PROBLEM DESCRIPTION — Using the entries below, write out the line with "When amorphous Sn43In22Zn18Ga17", the line with "We ran ML-r2SCAN with HSE06's shift on Si0.57Ba0.26Al0.17O1.655", and every line in between, exactly as each is written.

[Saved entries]
*** Begin section ***

Surrogate-model predictions for possibly hypothetical materials (not first-principles results):

When Si0.74Y0.26O1.87 glass is calculated with ML-r2SCAN with HSE06's shift (remark: a learned potential made the glass; this method failed a lab check), the index of refraction at 633 nm is 1.61.
We ran ML-r2SCAN with HSE06's shift on amorphous Fe47W28Nb25 oxide (remark: a learned potential made the glass; this method failed a lab check) and found that its index of refraction at 633 nm is 2.04.
We ran ML-r2SCAN with HSE06's shift on Al0.65Y0.24Hf0.11O1.555 glass (remark: a learned potential made the glass; this method failed a lab check) and found that its index of refraction at 633 nm is 1.81.
When amorphous Zr77Bi12Fe6Y5 oxide is calculated with ML-r2SCAN with HSE06's shift (remark: a learned potential made the glass; this method failed a lab check), the index of refraction at 633 nm is 2.21.
When Zn0.47Sn0.38Ga0.08In0.07O1.455 glass is calculated with ML-r2SCAN with HSE06's shift (remark: a learned potential made the glass; this method failed a lab check), the index of refraction at 633 nm is 2.06.
When amorphous Si33N33C16H18 at 2.019 g/cm³ is calculated with ML-r2SCAN with HSE06's shift (remark: a learned potential made the glass; this method failed a lab check), the index of refraction at 633 nm is 1.95.
We ran ML-r2SCAN with HSE06's shift on Si0.66Zr0.34O2 glass (remark: a learned potential made the glass; this method failed a lab check) and found that its index of refraction at 633 nm is 1.68.
When HfBOxNy glass (Hf:B = 72:28, O:N = 50:50) is calculated with ML-r2SCAN with HSE06's shift (remark: a learned potential made the glass; this method failed a lab check), the index of refraction at 633 nm is 2.33.
When amorphous N63Y19Ti10Mg8 oxide is calculated with ML-r2SCAN with HSE06's shift (remark: a learned potential made the glass; this method failed a lab check), the index of refraction at 633 nm is 1.83.
When amorphous La42Nb33Mo19Hf6 oxide is calculated with ML-r2SCAN with HSE06's shift (remark: a learned potential made the glass; this method failed a lab check), the index of refraction at 633 nm is 2.06.
When amorphous Sn43In22Zn18Ga17 oxide is calculated with ML-r2SCAN with HSE06's shift (remark: a learned potential made the glass; this method failed a lab check), the index of refraction at 633 nm is 2.06.
We ran ML-r2SCAN with HSE06's shift on amorphous Zr42La26As22Ba10 oxide (remark: a learned potential made the glass; this method failed a lab check) and found that its index of refraction at 633 nm is 2.00.
When Si0.59Ge0.32Nb0.09O2.045 glass is calculated with ML-r2SCAN with HSE06's shift (remark: a learned potential made the glass; this method failed a lab check), the index of refraction at 633 nm is 1.56.
When In0.76Sn0.16Ga0.04Zn0.04O1.56 glass is calculated with ML-r2SCAN with HSE06's shift (remark: a learned potential made the glass; this method failed a lab check), the index of refraction at 633 nm is 2.13.
When SiZrOxNy glass (Si:Zr = 95:5, O:N = 82:18) is calculated with ML-r2SCAN with HSE06's shift (remark: a learned potential made the glass; this method failed a lab check), the index of refraction at 633 nm is 1.60.
We ran ML-r2SCAN with HSE06's shift on Sn0.78Hf0.13In0.09O1.955 glass (remark: a learned potential made the glass; this method failed a lab check) and found that its index of refraction at 633 nm is 2.07.
When amorphous Hf36Al30Ti20Sr14 oxide is calculated with ML-r2SCAN with HSE06's shift (remark: a learned potential made the glass; this method failed a lab check), the index of refraction at 633 nm is 1.97.
When amorphous Te78B15Ti7 oxide is calculated with ML-r2SCAN with HSE06's shift (remark: a learned potential made the glass; this method failed a lab check), the index of refraction at 633 nm is 2.13.
We ran ML-r2SCAN with HSE06's shift on Si0.57Ba0.26Al0.17O1.655 glass (remark: a learned potential made the glass; this method failed a lab check) and found that its index of refraction at 633 nm is 1.59.
When amorphous Zr36Hf32Ti32 oxide is calculated with ML-r2SCAN with HSE06's shift (remark: a learned potential made the glass; this method failed a lab check), the index of refraction at 633 nm is 2.22.
When Al0.48Si0.44P0.08O1.8 glass is calculated with ML-r2SCAN with HSE06's shift (remark: a learned potential made the glass; this method failed a lab check), the index of refraction at 633 nm is 1.54.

*** End section ***

COMPLETED TASK —
When amorphous Sn43In22Zn18Ga17 oxide is calculated with ML-r2SCAN with HSE06's shift (remark: a learned potential made the glass; this method failed a lab check), the index of refraction at 633 nm is 2.06.
We ran ML-r2SCAN with HSE06's shift on amorphous Zr42La26As22Ba10 oxide (remark: a learned potential made the glass; this method failed a lab check) and found that its index of refraction at 633 nm is 2.00.
When Si0.59Ge0.32Nb0.09O2.045 glass is calculated with ML-r2SCAN with HSE06's shift (remark: a learned potential made the glass; this method failed a lab check), the index of refraction at 633 nm is 1.56.
When In0.76Sn0.16Ga0.04Zn0.04O1.56 glass is calculated with ML-r2SCAN with HSE06's shift (remark: a learned potential made the glass; this method failed a lab check), the index of refraction at 633 nm is 2.13.
When SiZrOxNy glass (Si:Zr = 95:5, O:N = 82:18) is calculated with ML-r2SCAN with HSE06's shift (remark: a learned potential made the glass; this method failed a lab check), the index of refraction at 633 nm is 1.60.
We ran ML-r2SCAN with HSE06's shift on Sn0.78Hf0.13In0.09O1.955 glass (remark: a learned potential made the glass; this method failed a lab check) and found that its index of refraction at 633 nm is 2.07.
When amorphous Hf36Al30Ti20Sr14 oxide is calculated with ML-r2SCAN with HSE06's shift (remark: a learned potential made the glass; this method failed a lab check), the index of refraction at 633 nm is 1.97.
When amorphous Te78B15Ti7 oxide is calculated with ML-r2SCAN with HSE06's shift (remark: a learned potential made the glass; this method failed a lab check), the index of refraction at 633 nm is 2.13.
We ran ML-r2SCAN with HSE06's shift on Si0.57Ba0.26Al0.17O1.655 glass (remark: a learned potential made the glass; this method failed a lab check) and found that its index of refraction at 633 nm is 1.59.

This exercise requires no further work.